- Task statement:
Of the lines in the data below, write out exactly those from the one holding "for the Ir₂Si" through the one holding "A: The electron injection barrier is -0.52", both included.

- Material provided:
# A fitted model's guesses for real and hypothetical materials (not simulated directly)

We ran ML-r2SCAN meta-GGA on Ag2GaPd2NiTi2 [#115] and found that its Drude plasma energy ħΩ_p is 3.5 eV. We ran ML-r2SCAN+rVV10 on rhombohedral LaSb5O12 (10-14) on cubic PbSe (110) (remark: this method failed a lab check) and found that its ideal work of separation (W_sep) is 0.7 J m⁻².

Q: What does ML-r2SCAN+rVV10 with HSE06 band edges give for the Ti₅Se₄ (100)/TlBr (110) contact (remark: this method failed a lab check)?
A: The electron injection barrier is -0.29 eV.

Q: What does ML-r2SCAN+rVV10 with HSE06 band edges give for Fm-3m LaH2(111) on Pmc21 AlInN2(110) [wurtzite (10-10)] (remark: this method failed a lab check)?
A: The electron injection barrier is 0.23 eV.

Q: What does ML-r2SCAN+rVV10 with HSE06 band edges give for the LaMg (110)/Al₂Ge₂O₇ (100) contact (remark: this method failed a lab check)?
A: The electron injection barrier is 0.73 eV.

Q: What does ML-r2SCAN+rVV10 with HSE06 band edges give for the NbAu₂ (11-20)/tetragonal GeO₂ (100) contact (remark: this method failed a lab check)?
A: The electron injection barrier is 0.26 eV.

Task: estimate the ML-r2SCAN+rVV10 with HSE06 band edges result for the tetragonal MoO₂ (101)/TiO₂ (101) [I4₁/amd] contact (remark: this method failed a lab check).
Answer: electron injection barrier 0.19 eV

Q: What does ML-r2SCAN+rVV10 with HSE06 band edges give for Fm-3m YH2(110) on P21/c HfO2(11-1) (remark: this method failed a lab check)?
A: The electron injection barrier is 0.83 eV.

Task: estimate the ML-r2SCAN+rVV10 with HSE06 band edges result for the SrAg₅ (0001)/MgNb₂O₆ (100) contact, coincidence cell 2 (remark: this method failed a lab check).
Answer: electron injection barrier 0.80 eV

Task: estimate the ML-r2SCAN+rVV10 with HSE06 band edges result for the Ir₂Si (100)/PbS (111) contact (remark: this method failed a lab check).
Answer: electron injection barrier -0.01 eV

Q: What does ML-r2SCAN+rVV10 with HSE06 band edges give for the V₂AlC (0001)/SnO₂ (100) contact (remark: this method failed a lab check)?
A: The electron injection barrier is -0.52 eV.

Q: What does ML-r2SCAN+rVV10 with HSE06 band edges give for the NbSb₂ (001)/YOF (01-12) contact (remark: this method failed a lab check)?
A: The electron injection barrier is 1.89 eV.

Q: What does ML-r2SCAN+rVV10 with HSE06 band edges give for the TmIn₃ (110)/BeO (10-10) contact (remark: this method failed a lab check; 4f levels left out)?
A: The electron injection barrier is 4.24 eV.

Task: estimate the ML-r2SCAN+rVV10 with HSE06 band edges result for the Mo₃Ga (100)/Th₂N₂Te (103) contact (remark: this method failed a lab check).
Answer: electron injection barrier 0.85 eV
Estimates, from a fitted model

For each compound: ML-estimated band gap [electron-volts]; ML-estimated static dielectric constant; ML-estimated thermal conductivity [W/(m K)]; ML-estimated T_m [K]; ML-estimated CTE [10⁻⁶/K]
Na0.03Rb1.97ZnSe2: 3.3 7.8 0.89 1082 26
orthorhombic BiSBr0.38Cl0.62 (Pnma): 1.9 43.7 0.77 799 21
CdAgAsSe3: 1.6 16.0 0.424 800 13
WSe1.74Te0.26: 1.5 13.2 14.6 1607 8
Cs2WO2.01Cl3.99: 3.1 6.1 0.57 689 37
K3Ta2AgSe12: 1.5 10.0 0.70 924 26
Zr0.91Fe0.09O2: 3.7 23.9 4.48 2260 7.7
orthorhombic Li3TlO2 (Pnma): 2.8 16.6 2.50 950 22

# Machine-learning estimates for known or invented materials

* ScPt3Ga2 [P6_3/mmc]: ML-r2SCAN mean interband ε2 from 800 to 2500 nm 30.3
* Y2Pd3As2 [C2/m]: ML-r2SCAN mean interband ε2 from 800 to 2500 nm 21.8
* ScMgPtBe [F-43m]: ML-r2SCAN mean interband ε2 from 800 to 2500 nm 29.5
* Ti4WCo3 [Pmmm]: ML-r2SCAN mean interband ε2 from 800 to 2500 nm 29.3
* Ca2AuSb3 [P-4m2]: ML-r2SCAN mean interband ε2 from 800 to 2500 nm 23.0
* Pd2ZnHfN [P4/mmm]: ML-r2SCAN mean interband ε2 from 800 to 2500 nm 18.0
* Ca2NiIr3Sb4 [P-4m2]: ML-r2SCAN mean interband ε2 from 800 to 2500 nm 33.6
* ZrTa5V6 [Immm]: ML-r2SCAN mean interband ε2 from 800 to 2500 nm 43.8
* GaCu5Co6 [Immm]: ML-r2SCAN mean interband ε2 from 800 to 2500 nm 42.1
* La3Au2In9 [Immm]: ML-r2SCAN mean interband ε2 from 800 to 2500 nm 43.4
* Cu4InMn [C2/m]: ML-r2SCAN mean interband ε2 from 800 to 2500 nm 31.4
* Pd4Zn7 [C2/m]: ML-r2SCAN mean interband ε2 from 800 to 2500 nm 31.7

According to ML-r2SCAN with HSE06 band edges, the GaAs(110)/Er<sub>5</sub>Si<sub>3</sub> interface (remark: this method failed a lab check; 4f levels left out) has a Schottky barrier to the conduction band of 0.5 eV. According to ML-r2SCAN with HSE06 band edges, the diamond(001)/PtSb interface (remark: this method failed a lab check) has a Schottky barrier to the conduction band of 4.5 eV. At the ML-HSE06 + SOC level, the junction between CdSe<sub>1−x</sub>Te<sub>x</sub> (x = 0.625) and Hg<sub>0.625</sub>Cd<sub>0.375</sub>S<sub>0.125</sub>Te<sub>0.875</sub>, (001) orientation, at the in-plane lattice constant of MgTe (remark: this method failed a lab check) shows a valence-band offset (CdSe<sub>0.375</sub>Te<sub>0.625</sub> minus Hg<sub>0.625</sub>Cd<sub>0.375</sub>S<sub>0.125</sub>Te<sub>0.875</sub>) of -0.4 eV. According to an ML model of the study of adsorption in HSE06 (starting from r2SCAN's structures), a (110)-oriented surface of AgTi<sub>4</sub>S<sub>8</sub> (F-43m) has an energy of sulfur adsorption with the Heyd–Scuseria–Ernzerhof (HSE06) functional of 0.1 eV. At the ML-r2SCAN+rVV10 level, amorphous Ta66Si28As6 oxide (remark: a learned potential made the glass) shows a Young's modulus E of 79 GPa. According to ML-DD-RSH-CAM, a substitutional lithium impurity at the beryllium site in BeAl<sub>2</sub>O<sub>4</sub> (Cmcm) (remark: further charges may be stable) has a (-1/0) defect level above the top of the valence band of 2.3 eV. At the ML-r2SCAN+rVV10 level, C<sub>10</sub>H<sub>12</sub>CdN<sub>10</sub>O<sub>4</sub>S<sub>2</sub> (P2<sub>1</sub>/c) shows an effective mass of electrons of 8 m₀. According to ML-HSE06, Sr3WO6 (C2/c) has an estimated band gap of 4.5 eV. According to ML-r2SCAN, the (112) surface of ZnPdO2 (P-4m2) has an E<sub>vac</sub> − E<sub>F</sub> of 5.3 eV. According to ML-r2SCAN, a (10-12)-oriented surface of ZrHg<sub>3</sub> (P6<sub>3</sub>/mmc) has an E<sub>vac</sub> − E<sub>F</sub> of 4.2 eV. At the ML-r2SCAN with HSE06 band edges level, Mg on Hg's site in Ag2HgSnSe3S (Cm) (remark: further charges may be stable) shows a (0/+1) defect level above the top of the valence band of 0.0 eV. At the ML model of a dielectric-dependent hybrid + SOC level, the junction between K<sub>x</sub>Ag<sub>1−x</sub>TaO<sub>3</sub> (x = 0.5) and LaAl<sub>x</sub>Sc<sub>1−x</sub>O<sub>3</sub> (x = 0.25), (001) orientation, at the in-plane lattice constant of LaAl<sub>0.5</sub>Ga<sub>0.5</sub>O<sub>3</sub> (remark: this method failed a lab check) shows a conduction-band offset (LaAl<sub>0.25</sub>Sc<sub>0.75</sub>O<sub>3</sub> minus K<sub>0.5</sub>Ag<sub>0.5</sub>TaO<sub>3</sub>) of 2.6 eV.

Estimates, from a fitted model

Columns: ML-estimated electron effective mass m_e* [free electron masses]; ML-estimated formation enthalpy [eV/atom]; ML-estimated band gap [eV]; ML-estimated Debye characteristic temperature [K]
CdGa0.75In1.25S4, 0.198 -0.82 2.92 240
Zn0.2Cd3.8Se4, 0.111 -0.73 1.76 186
InAs0.41Sb0.59, 0.0171 -0.20 0.11 220
GaAs0.99Mg0.01, 0.057 -0.41 1.43 340
Cd1.15In1.7Ir0.0075Sn0.1425O4, 0.217 -1.72 3.13 357
AgAsS, 0.316 -0.11 1.08 185
Na2Si3O7, 0.53 -2.94 6.79 601
AlTe, 0.473 -0.52 2.08 199
O5Sb2Si, 0.94 -2.08 4.02 344
MoS1.91Se0.09, 0.69 -0.97 1.84 313
CsLu6.3La0.7Se11, 0.63 -2.01 1.67 195
BrLaTe, 0.65 -2.01 1.93 201
Cd1.15In1.68Sc0.02Sn0.15O4, 0.221 -1.74 3.18 358
BeKSb, 0.453 -0.32 1.39 281
As2BCs3, 0.61 -0.47 1.90 114
Cu8K3O6, 1.62 -0.90 1.96 225
Zn2Si, 0.288 -0.06 0.90 413
AlGaTe3, 0.66 -0.60 1.34 196
Sr1.18Mg2.82S4 (No. 216), 0.473 -1.93 4.29 414
Cl3KSn, 1.17 -1.58 3.53 168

SnAu₆Ag₅ (Immm) by ML-r2SCAN meta-GGA -> Drude plasma energy ħΩ_p 6.72 eV
Zn₆Al₃Mg₄Na₃S₁₆ (P4̄2₁m) by ML-HSE06 with spin-orbit coupling where it matters, averaged at 300 K, over all directions -> average hole effective mass (HSE06) 1.81 m0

Values estimated by a neural network (not first-principles results).

ML-r²SCAN run on tetragonal Ir1 Mo1 Nb14 (P4/mmm) finished: reflectance (550 nm) = 62 %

1. Ag2Cu6Ti2O (Fddd): ML-DFT-r2SCAN absorption cross section per unit volume of a small sphere in water from 400 to 700 nm 15.4 μm²/μm³
2. Mg8Pd3Ru4Pt4Au2 (Pmmm): ML-DFT-r2SCAN absorption cross section per unit volume of a small sphere in water from 400 to 700 nm 16.4 μm²/μm³
3. ZnZrAs2 (P4/mmm): ML-DFT-r2SCAN absorption cross section per unit volume of a small sphere in water from 400 to 700 nm 14.2 μm²/μm³
4. ReNi4Sc5 (P4/mmm): ML-DFT-r2SCAN absorption cross section per unit volume of a small sphere in water from 400 to 700 nm 19.7 μm²/μm³
5. Sc4C2O (R-3m): ML-DFT-r2SCAN absorption cross section per unit volume of a small sphere in water from 400 to 700 nm 14.2 μm²/μm³
6. Au2Sc2Zr (P-31m): ML-DFT-r2SCAN absorption cross section per unit volume of a small sphere in water from 400 to 700 nm 19.8 μm²/μm³
7. CuTe3AsRh6 (P-6m2): ML-DFT-r2SCAN absorption cross section per unit volume of a small sphere in water from 400 to 700 nm 14.3 μm²/μm³
8. AlNi2Mg (P63/mmc): ML-DFT-r2SCAN absorption cross section per unit volume of a small sphere in water from 400 to 700 nm 23.3 μm²/μm³
9. Ti4CoPd (P4/mmm): ML-DFT-r2SCAN absorption cross section per unit volume of a small sphere in water from 400 to 700 nm 13.2 μm²/μm³
10. V12WAl3 (Pmmm): ML-DFT-r2SCAN absorption cross section per unit volume of a small sphere in water from 400 to 700 nm 11.6 μm²/μm³
11. Ga4AgPdSc2 (R-3m): ML-DFT-r2SCAN absorption cross section per unit volume of a small sphere in water from 400 to 700 nm 15.3 μm²/μm³
12. SnPdZr2 (P21/m): ML-DFT-r2SCAN absorption cross section per unit volume of a small sphere in water from 400 to 700 nm 16.5 μm²/μm³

ML-r²SCAN gives Zr2WMn in P4mm a volume-normalized absorption cross section of a small nanosphere in water (700–1350 nm) of 3.91 μm²/μm³. ML-r²SCAN gives NiGd2S4 in Imma a volume magnetization μ0M of 0.001 T. ML-r2SCAN+U predicts that cubic Sc₂NiTiO₆ in Fm3̄m, #225 has a slope of Eg versus pressure of -6 meV/GPa. ML-r²SCAN gives orthorhombic Sr₃Ga₄ in Immm, #71 a stiffness coefficient c44 of 20.8 GPa. ML-r²SCAN gives monoclinic Au₄CaSn in P2/m, #10 an A^U of 1.97. ML-r2SCAN+rVV10 predicts that hexagonal Ba₂NiSn₂ in P6₃/mmc, #194 has an A^U of 0.46. ML-r²SCAN predicts that orthorhombic Lu₂PtGe₆ in Cmce, #64 has an imaginary part of the interband dielectric function at 5 eV of 9.8. ML-r²SCAN gives Tm2Zn10NiPtAu2 in C2 a DOS at the Fermi level of 0.390 per eV per atom. ML-r²SCAN predicts that Cu4Pt3Zn2 in C2/m has a lowest plasma frequency ωp of 5.45 eV. ML-r²SCAN gives tetragonal CaMnCrAg₄P₄ in P4̄m2, #115 a shear-wave speed cs of 2.17 km s⁻¹. ML-r²SCAN gives hexagonal W₃MoC₄ in P6̄m2, #187 an E of 593 GPa. ML-r2SCAN with HSE06 band edges gives Ti3SiC2 on ZnO(0001) (remark: this method failed a lab check) a p-type Schottky barrier of 3.06 eV.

# Predictions of a model fitted to DFT for real and hypothetical materials

[ML-r2SCAN+rVV10 shifted to the HSE06 gap] Sn(HPO3)2 (P-3m1, No. 164): estimated absorption threshold measured from the band-gap energy = 0.659 eV
[ML-r2SCAN+rVV10 shifted to the HSE06 gap] C9H10NO12Tb (P-1, No. 2) (remark: 4f levels left out): estimated absorption threshold measured from the band-gap energy = 0.073 eV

- Written reply:
Task: estimate the ML-r2SCAN+rVV10 with HSE06 band edges result for the Ir₂Si (100)/PbS (111) contact (remark: this method failed a lab check).
Answer: electron injection barrier -0.01 eV

Q: What does ML-r2SCAN+rVV10 with HSE06 band edges give for the V₂AlC (0001)/SnO₂ (100) contact (remark: this method failed a lab check)?
A: The electron injection barrier is -0.52 eV.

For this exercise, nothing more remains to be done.